**What to do:**
Starting at the line with "PBEsol + spin-orbit" and going on through the line with "r2SCAN gives Hf0.5Zr0.5O2", reproduce each line in the records below exactly and nothing more.
::::::::
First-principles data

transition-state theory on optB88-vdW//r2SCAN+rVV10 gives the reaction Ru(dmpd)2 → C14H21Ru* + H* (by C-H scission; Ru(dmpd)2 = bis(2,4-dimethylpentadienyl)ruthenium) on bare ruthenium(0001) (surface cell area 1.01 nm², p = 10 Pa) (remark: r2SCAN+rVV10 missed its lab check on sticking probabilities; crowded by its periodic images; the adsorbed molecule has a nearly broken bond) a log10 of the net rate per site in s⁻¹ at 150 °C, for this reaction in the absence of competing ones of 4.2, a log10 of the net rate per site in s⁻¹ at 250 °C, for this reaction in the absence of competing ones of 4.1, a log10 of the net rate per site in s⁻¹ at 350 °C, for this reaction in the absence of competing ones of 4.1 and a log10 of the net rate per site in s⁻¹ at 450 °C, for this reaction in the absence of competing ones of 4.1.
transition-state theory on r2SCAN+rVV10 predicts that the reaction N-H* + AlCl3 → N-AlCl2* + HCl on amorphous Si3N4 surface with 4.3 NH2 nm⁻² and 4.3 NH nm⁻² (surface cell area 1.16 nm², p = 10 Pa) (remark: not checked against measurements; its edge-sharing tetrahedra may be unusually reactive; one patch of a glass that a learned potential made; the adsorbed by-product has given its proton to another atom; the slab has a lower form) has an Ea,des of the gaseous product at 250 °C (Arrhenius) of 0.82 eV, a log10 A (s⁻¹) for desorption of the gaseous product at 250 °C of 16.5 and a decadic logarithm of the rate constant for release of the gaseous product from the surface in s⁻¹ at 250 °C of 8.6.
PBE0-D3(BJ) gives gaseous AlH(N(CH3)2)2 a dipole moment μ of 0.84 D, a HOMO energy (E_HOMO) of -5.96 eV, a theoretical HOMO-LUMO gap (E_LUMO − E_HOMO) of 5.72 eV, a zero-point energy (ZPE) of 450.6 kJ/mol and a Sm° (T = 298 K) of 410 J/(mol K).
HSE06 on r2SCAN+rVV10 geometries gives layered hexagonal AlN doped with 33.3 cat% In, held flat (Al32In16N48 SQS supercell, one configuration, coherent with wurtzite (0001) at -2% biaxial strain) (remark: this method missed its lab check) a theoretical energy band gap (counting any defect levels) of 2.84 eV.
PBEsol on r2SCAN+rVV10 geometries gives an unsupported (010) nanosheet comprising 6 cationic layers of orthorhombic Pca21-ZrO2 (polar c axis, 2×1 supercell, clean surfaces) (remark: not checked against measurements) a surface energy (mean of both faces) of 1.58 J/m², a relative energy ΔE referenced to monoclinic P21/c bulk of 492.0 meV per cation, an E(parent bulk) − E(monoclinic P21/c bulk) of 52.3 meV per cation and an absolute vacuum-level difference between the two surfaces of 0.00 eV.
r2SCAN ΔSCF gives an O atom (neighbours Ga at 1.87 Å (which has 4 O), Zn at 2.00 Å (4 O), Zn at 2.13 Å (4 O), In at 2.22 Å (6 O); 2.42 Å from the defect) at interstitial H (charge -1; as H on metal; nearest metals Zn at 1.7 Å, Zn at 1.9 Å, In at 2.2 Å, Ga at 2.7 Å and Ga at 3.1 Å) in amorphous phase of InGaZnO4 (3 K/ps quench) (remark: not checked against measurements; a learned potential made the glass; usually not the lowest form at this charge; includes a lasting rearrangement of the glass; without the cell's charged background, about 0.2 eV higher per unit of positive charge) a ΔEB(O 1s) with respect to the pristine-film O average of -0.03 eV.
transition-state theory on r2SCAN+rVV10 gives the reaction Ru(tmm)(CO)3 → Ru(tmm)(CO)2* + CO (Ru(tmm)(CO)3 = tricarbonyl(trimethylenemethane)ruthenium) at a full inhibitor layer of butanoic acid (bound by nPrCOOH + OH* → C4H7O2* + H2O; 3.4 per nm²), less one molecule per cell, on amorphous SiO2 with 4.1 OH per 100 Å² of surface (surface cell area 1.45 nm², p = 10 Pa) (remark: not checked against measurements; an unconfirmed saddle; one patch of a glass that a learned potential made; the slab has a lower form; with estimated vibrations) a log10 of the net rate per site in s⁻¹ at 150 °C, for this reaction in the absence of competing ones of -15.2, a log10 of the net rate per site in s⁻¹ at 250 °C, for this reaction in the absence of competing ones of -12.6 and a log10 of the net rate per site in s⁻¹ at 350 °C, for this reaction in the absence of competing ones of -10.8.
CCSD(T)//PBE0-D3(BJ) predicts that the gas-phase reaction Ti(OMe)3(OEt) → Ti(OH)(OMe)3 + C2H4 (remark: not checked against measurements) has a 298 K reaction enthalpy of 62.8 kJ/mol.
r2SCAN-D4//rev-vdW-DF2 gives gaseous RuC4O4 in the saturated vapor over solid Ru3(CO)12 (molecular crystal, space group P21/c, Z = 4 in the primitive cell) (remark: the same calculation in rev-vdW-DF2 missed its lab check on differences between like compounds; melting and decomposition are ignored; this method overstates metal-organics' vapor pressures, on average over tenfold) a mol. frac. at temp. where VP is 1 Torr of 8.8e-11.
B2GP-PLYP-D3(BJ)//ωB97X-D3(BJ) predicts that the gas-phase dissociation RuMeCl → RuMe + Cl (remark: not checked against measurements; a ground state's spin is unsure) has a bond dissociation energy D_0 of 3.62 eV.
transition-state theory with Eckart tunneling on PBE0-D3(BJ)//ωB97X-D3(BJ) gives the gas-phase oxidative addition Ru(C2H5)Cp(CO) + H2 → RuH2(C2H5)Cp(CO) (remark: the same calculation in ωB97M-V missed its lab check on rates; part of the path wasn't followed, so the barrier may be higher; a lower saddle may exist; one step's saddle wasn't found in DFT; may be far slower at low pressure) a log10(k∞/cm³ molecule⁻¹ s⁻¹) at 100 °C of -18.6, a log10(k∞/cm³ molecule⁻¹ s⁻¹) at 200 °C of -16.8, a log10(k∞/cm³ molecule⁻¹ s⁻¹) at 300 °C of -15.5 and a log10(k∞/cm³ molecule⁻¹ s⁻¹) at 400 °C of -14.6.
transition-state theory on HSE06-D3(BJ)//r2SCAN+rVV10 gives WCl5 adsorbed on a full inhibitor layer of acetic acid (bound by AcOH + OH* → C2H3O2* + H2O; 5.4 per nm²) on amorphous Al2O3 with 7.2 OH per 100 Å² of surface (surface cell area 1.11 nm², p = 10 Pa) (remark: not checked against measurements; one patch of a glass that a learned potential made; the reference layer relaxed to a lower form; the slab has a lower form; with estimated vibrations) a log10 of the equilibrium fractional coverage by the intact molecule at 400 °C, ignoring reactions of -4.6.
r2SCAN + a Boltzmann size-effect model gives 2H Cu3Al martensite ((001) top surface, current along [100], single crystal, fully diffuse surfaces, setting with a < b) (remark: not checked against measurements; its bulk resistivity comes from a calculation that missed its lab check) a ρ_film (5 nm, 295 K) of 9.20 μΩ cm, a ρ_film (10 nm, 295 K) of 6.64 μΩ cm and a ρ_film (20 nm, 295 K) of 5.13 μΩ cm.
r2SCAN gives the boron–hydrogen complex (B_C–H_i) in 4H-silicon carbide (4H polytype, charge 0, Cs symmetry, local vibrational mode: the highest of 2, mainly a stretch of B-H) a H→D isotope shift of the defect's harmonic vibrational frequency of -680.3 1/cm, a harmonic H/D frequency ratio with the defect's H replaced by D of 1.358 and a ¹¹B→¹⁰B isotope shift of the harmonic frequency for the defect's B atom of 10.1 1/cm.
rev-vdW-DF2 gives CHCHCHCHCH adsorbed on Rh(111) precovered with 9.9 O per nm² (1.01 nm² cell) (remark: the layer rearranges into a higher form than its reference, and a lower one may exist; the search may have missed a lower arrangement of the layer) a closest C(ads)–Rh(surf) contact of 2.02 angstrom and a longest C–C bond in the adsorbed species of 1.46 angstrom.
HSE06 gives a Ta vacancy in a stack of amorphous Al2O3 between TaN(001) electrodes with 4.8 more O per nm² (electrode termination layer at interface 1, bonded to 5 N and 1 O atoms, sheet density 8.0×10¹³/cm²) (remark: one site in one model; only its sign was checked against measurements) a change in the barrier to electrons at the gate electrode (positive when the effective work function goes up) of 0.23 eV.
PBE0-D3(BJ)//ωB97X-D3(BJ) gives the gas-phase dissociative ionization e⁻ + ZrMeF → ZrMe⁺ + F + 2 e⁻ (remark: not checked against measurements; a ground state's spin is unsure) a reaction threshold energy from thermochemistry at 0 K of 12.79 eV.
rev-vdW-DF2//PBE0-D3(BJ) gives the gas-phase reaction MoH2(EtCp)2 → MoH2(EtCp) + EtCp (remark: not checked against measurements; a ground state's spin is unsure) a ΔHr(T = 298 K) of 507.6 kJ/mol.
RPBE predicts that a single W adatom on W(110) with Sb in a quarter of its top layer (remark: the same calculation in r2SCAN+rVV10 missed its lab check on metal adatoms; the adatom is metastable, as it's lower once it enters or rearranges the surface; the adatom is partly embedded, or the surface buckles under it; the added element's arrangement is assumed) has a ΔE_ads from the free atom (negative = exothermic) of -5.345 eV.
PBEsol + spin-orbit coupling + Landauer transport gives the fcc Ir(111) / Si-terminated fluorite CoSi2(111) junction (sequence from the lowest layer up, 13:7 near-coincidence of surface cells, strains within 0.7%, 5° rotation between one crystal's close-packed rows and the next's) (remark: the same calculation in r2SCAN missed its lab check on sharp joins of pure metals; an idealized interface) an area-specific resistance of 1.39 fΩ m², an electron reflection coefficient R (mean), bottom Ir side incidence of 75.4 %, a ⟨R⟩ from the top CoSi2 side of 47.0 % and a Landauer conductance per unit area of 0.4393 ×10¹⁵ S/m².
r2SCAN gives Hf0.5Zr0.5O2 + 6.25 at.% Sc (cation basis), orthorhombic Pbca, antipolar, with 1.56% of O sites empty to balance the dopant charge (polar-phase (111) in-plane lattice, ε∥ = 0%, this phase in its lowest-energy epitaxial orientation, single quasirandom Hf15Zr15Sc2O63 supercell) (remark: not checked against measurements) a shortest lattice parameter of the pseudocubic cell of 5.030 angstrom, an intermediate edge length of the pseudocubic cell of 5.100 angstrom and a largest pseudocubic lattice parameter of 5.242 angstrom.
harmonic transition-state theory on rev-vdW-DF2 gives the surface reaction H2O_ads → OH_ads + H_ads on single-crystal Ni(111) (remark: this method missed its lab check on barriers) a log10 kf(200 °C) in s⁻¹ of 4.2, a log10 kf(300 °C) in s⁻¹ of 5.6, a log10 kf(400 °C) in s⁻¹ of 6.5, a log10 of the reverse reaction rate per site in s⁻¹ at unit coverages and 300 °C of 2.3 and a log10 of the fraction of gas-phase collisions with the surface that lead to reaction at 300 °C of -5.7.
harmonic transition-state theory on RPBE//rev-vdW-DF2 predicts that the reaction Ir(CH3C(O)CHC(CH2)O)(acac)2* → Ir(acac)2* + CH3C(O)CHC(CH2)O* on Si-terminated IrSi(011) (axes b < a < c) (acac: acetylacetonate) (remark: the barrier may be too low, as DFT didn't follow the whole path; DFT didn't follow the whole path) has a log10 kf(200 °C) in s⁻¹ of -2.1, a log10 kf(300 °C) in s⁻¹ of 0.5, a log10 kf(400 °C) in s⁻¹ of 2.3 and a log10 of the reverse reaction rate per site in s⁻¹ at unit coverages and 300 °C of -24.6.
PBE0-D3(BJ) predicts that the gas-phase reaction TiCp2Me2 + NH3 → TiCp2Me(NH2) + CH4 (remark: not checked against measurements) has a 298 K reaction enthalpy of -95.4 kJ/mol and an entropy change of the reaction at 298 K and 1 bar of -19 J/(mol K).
::::::::
**Answer to this problem:**
PBEsol + spin-orbit coupling + Landauer transport gives the fcc Ir(111) / Si-terminated fluorite CoSi2(111) junction (sequence from the lowest layer up, 13:7 near-coincidence of surface cells, strains within 0.7%, 5° rotation between one crystal's close-packed rows and the next's) (remark: the same calculation in r2SCAN missed its lab check on sharp joins of pure metals; an idealized interface) an area-specific resistance of 1.39 fΩ m², an electron reflection coefficient R (mean), bottom Ir side incidence of 75.4 %, a ⟨R⟩ from the top CoSi2 side of 47.0 % and a Landauer conductance per unit area of 0.4393 ×10¹⁵ S/m².
r2SCAN gives Hf0.5Zr0.5O2 + 6.25 at.% Sc (cation basis), orthorhombic Pbca, antipolar, with 1.56% of O sites empty to balance the dopant charge (polar-phase (111) in-plane lattice, ε∥ = 0%, this phase in its lowest-energy epitaxial orientation, single quasirandom Hf15Zr15Sc2O63 supercell) (remark: not checked against measurements) a shortest lattice parameter of the pseudocubic cell of 5.030 angstrom, an intermediate edge length of the pseudocubic cell of 5.100 angstrom and a largest pseudocubic lattice parameter of 5.242 angstrom.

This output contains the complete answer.